TASK BRIEF = Whenever a line in the entries below contains the string "temperature", copy that line.

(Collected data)
=======

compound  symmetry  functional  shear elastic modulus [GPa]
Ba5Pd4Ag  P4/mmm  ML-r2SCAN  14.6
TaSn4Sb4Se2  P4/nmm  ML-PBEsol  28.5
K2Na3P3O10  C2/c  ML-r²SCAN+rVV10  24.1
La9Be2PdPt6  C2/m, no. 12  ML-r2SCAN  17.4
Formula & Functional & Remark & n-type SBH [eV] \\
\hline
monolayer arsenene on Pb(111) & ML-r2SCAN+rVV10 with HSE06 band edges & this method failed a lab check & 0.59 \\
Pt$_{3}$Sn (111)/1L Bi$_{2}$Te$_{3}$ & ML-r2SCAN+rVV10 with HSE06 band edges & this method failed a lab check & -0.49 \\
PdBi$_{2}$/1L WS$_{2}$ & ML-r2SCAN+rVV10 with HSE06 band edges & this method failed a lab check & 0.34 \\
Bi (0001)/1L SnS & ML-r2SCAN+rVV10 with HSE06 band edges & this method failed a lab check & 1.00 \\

=======

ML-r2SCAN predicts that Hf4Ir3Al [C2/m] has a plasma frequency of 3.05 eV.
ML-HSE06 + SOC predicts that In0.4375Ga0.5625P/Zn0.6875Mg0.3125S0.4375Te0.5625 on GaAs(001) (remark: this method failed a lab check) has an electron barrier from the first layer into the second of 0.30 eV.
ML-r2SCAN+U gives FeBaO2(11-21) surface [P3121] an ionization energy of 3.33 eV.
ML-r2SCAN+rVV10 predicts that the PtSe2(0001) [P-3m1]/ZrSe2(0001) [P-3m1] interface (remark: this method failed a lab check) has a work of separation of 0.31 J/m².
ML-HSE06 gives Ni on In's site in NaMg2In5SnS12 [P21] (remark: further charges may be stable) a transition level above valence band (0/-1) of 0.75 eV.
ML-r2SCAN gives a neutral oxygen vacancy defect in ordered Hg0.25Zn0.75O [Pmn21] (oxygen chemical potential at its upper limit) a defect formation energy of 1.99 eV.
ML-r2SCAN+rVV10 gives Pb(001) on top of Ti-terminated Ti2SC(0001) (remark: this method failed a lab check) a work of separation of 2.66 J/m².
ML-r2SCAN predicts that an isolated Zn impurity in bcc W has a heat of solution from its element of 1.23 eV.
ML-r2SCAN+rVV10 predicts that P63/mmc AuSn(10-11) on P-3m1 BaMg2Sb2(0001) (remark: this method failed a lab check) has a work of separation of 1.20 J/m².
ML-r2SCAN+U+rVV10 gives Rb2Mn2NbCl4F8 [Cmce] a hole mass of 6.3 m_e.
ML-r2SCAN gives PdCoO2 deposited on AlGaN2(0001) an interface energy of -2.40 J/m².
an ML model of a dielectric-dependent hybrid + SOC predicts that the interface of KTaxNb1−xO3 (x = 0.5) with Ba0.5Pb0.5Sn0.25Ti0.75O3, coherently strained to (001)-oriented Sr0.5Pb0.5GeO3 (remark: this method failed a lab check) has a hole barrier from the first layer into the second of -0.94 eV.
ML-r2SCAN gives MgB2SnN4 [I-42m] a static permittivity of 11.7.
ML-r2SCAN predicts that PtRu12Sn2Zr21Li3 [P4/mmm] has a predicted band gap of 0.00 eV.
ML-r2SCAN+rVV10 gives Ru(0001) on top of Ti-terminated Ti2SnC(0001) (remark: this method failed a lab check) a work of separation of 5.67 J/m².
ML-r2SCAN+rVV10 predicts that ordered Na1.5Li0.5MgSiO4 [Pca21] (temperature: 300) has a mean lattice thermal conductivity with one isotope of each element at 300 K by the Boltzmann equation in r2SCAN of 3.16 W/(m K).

=======

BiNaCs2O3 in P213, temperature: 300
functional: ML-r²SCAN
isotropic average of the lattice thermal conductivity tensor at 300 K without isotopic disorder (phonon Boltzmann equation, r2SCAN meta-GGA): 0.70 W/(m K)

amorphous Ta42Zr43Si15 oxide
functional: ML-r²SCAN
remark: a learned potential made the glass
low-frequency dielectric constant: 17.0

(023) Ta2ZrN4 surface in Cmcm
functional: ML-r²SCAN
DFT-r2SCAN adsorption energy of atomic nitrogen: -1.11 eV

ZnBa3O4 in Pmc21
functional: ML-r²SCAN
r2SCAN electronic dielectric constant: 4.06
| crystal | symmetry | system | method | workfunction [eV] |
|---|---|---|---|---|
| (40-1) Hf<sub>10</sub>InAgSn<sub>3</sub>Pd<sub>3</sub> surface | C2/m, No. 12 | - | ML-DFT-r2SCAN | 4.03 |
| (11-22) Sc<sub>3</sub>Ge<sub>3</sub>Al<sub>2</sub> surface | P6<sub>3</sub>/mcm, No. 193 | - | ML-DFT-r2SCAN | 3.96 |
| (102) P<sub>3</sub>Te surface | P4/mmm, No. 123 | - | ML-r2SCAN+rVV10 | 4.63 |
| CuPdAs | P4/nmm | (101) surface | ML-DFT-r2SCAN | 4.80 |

=======

COMPLETED EXERCISE =
ML-r2SCAN+rVV10 predicts that ordered Na1.5Li0.5MgSiO4 [Pca21] (temperature: 300) has a mean lattice thermal conductivity with one isotope of each element at 300 K by the Boltzmann equation in r2SCAN of 3.16 W/(m K).
BiNaCs2O3 in P213, temperature: 300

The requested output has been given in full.